## Directions
Give back the data below exactly as it was given.

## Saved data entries
[Start of section]

crystal  method  remark  form. energy [eV atom⁻¹]
amorphous Al54Si34La12 oxide  ML-r2SCAN  a learned potential made the glass  -3.1
SiScOxNy glass (Si:Sc = 94:6, O:N = 72:28)  ML-r2SCAN  a learned potential made the glass  -2.3
Ge0.36Si0.16Sb0.1Se0.38 glass  ML-r2SCAN+D3  a learned potential made the glass  -0.1
Ge0.1Si0.27Te0.63 glass  ML-r2SCAN+D3  a learned potential made the glass  0.0
TeLaScOxNy glass (Te:La:Sc = 62:24:14, O:N = 80:20)  ML-r2SCAN  a learned potential made the glass  -1.9
amorphous As85Mg15 oxide  ML-r2SCAN  a learned potential made the glass  -2.0
Ga0.23Si0.23As0.12Te0.42 glass  ML-r2SCAN+D3  a learned potential made the glass  -0.1
SiSrOxNy glass (Si:Sr = 94:6, O:N = 70:30)  ML-r2SCAN  a learned potential made the glass  -2.3
Sr0.51Si0.26Ta0.23O1.605 glass  ML-r2SCAN  a learned potential made the glass  -3.2
Ge0.24Si0.06Se0.7 glass  ML-r2SCAN+D3  a learned potential made the glass  -0.2
Ga0.2Ge0.39Se0.36S0.05 glass  ML-r2SCAN+D3  a learned potential made the glass  -0.2
SiYOxNy glass (Si:Y = 81:19, O:N = 70:30)  ML-r2SCAN  a learned potential made the glass  -2.4
amorphous Si78Al22 oxynitride with 5% N  ML-r2SCAN  a learned potential made the glass  -2.8
Si0.52Sr0.43Ti0.05O1.57 glass  ML-r2SCAN  a learned potential made the glass  -3.1
Ge0.42Se0.58 glass  ML-r2SCAN+D3  a learned potential made the glass  -0.2
Ge0.12Sb0.35Te0.53 glass  ML-r2SCAN+D3  a learned potential made the glass  0.0
Si0.69La0.23Ta0.08O1.925 glass  ML-r2SCAN  a learned potential made the glass  -3.1
Ge0.1As0.37Sb0.16Te0.18Se0.19 glass  ML-r2SCAN+D3  a learned potential made the glass  0.0
SrSiYOxNy glass (Sr:Si:Y = 45:41:14, O:N = 64:36)  ML-r2SCAN  a learned potential made the glass  -2.5
amorphous Sb11Se89  ML-r2SCAN+D3  a learned potential made the glass  0.0
SiMgTiOxNy glass (Si:Mg:Ti = 58:26:16, O:N = 69:31)  ML-r2SCAN  a learned potential made the glass  -2.3
Ta0.6Al0.27Y0.13O2.1 glass  ML-r2SCAN  a learned potential made the glass  -3.1
amorphous Al75Mn18Si7 oxide  ML-r2SCAN  a learned potential made the glass  -2.9
As0.56Sb0.44 glass  ML-r2SCAN+D3  a learned potential made the glass  0.0
amorphous Ba52Ga48 oxynitride with 27% N  ML-r2SCAN  a learned potential made the glass  -2.1
amorphous Sb87Sc13 oxynitride with 29% N  ML-r2SCAN  a learned potential made the glass  -1.4
As0.51Te0.49 glass  ML-r2SCAN+D3  a learned potential made the glass  0.1
SiAlYOxNy glass (Si:Al:Y = 82:9:9, O:N = 64:36)  ML-r2SCAN  a learned potential made the glass  -2.2
Ge0.56Sb0.08Te0.36 glass  ML-r2SCAN+D3  a learned potential made the glass  0.1
Ge0.08As0.14Sb0.25Te0.33Se0.2 glass  ML-r2SCAN+D3  a learned potential made the glass  0.0
Si0.81Mg0.19O1.81 glass  ML-r2SCAN  a learned potential made the glass  -2.9
Si0.55Sr0.37La0.08O1.59 glass  ML-r2SCAN  a learned potential made the glass  -3.2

[End of section]

## Solved problem
crystal  method  remark  form. energy [eV atom⁻¹]
amorphous Al54Si34La12 oxide  ML-r2SCAN  a learned potential made the glass  -3.1
SiScOxNy glass (Si:Sc = 94:6, O:N = 72:28)  ML-r2SCAN  a learned potential made the glass  -2.3
Ge0.36Si0.16Sb0.1Se0.38 glass  ML-r2SCAN+D3  a learned potential made the glass  -0.1
Ge0.1Si0.27Te0.63 glass  ML-r2SCAN+D3  a learned potential made the glass  0.0
TeLaScOxNy glass (Te:La:Sc = 62:24:14, O:N = 80:20)  ML-r2SCAN  a learned potential made the glass  -1.9
amorphous As85Mg15 oxide  ML-r2SCAN  a learned potential made the glass  -2.0
Ga0.23Si0.23As0.12Te0.42 glass  ML-r2SCAN+D3  a learned potential made the glass  -0.1
SiSrOxNy glass (Si:Sr = 94:6, O:N = 70:30)  ML-r2SCAN  a learned potential made the glass  -2.3
Sr0.51Si0.26Ta0.23O1.605 glass  ML-r2SCAN  a learned potential made the glass  -3.2
Ge0.24Si0.06Se0.7 glass  ML-r2SCAN+D3  a learned potential made the glass  -0.2
Ga0.2Ge0.39Se0.36S0.05 glass  ML-r2SCAN+D3  a learned potential made the glass  -0.2
SiYOxNy glass (Si:Y = 81:19, O:N = 70:30)  ML-r2SCAN  a learned potential made the glass  -2.4
amorphous Si78Al22 oxynitride with 5% N  ML-r2SCAN  a learned potential made the glass  -2.8
Si0.52Sr0.43Ti0.05O1.57 glass  ML-r2SCAN  a learned potential made the glass  -3.1
Ge0.42Se0.58 glass  ML-r2SCAN+D3  a learned potential made the glass  -0.2
Ge0.12Sb0.35Te0.53 glass  ML-r2SCAN+D3  a learned potential made the glass  0.0
Si0.69La0.23Ta0.08O1.925 glass  ML-r2SCAN  a learned potential made the glass  -3.1
Ge0.1As0.37Sb0.16Te0.18Se0.19 glass  ML-r2SCAN+D3  a learned potential made the glass  0.0
SrSiYOxNy glass (Sr:Si:Y = 45:41:14, O:N = 64:36)  ML-r2SCAN  a learned potential made the glass  -2.5
amorphous Sb11Se89  ML-r2SCAN+D3  a learned potential made the glass  0.0
SiMgTiOxNy glass (Si:Mg:Ti = 58:26:16, O:N = 69:31)  ML-r2SCAN  a learned potential made the glass  -2.3
Ta0.6Al0.27Y0.13O2.1 glass  ML-r2SCAN  a learned potential made the glass  -3.1
amorphous Al75Mn18Si7 oxide  ML-r2SCAN  a learned potential made the glass  -2.9
As0.56Sb0.44 glass  ML-r2SCAN+D3  a learned potential made the glass  0.0
amorphous Ba52Ga48 oxynitride with 27% N  ML-r2SCAN  a learned potential made the glass  -2.1
amorphous Sb87Sc13 oxynitride with 29% N  ML-r2SCAN  a learned potential made the glass  -1.4
As0.51Te0.49 glass  ML-r2SCAN+D3  a learned potential made the glass  0.1
SiAlYOxNy glass (Si:Al:Y = 82:9:9, O:N = 64:36)  ML-r2SCAN  a learned potential made the glass  -2.2
Ge0.56Sb0.08Te0.36 glass  ML-r2SCAN+D3  a learned potential made the glass  0.1
Ge0.08As0.14Sb0.25Te0.33Se0.2 glass  ML-r2SCAN+D3  a learned potential made the glass  0.0
Si0.81Mg0.19O1.81 glass  ML-r2SCAN  a learned potential made the glass  -2.9
Si0.55Sr0.37La0.08O1.59 glass  ML-r2SCAN  a learned potential made the glass  -3.2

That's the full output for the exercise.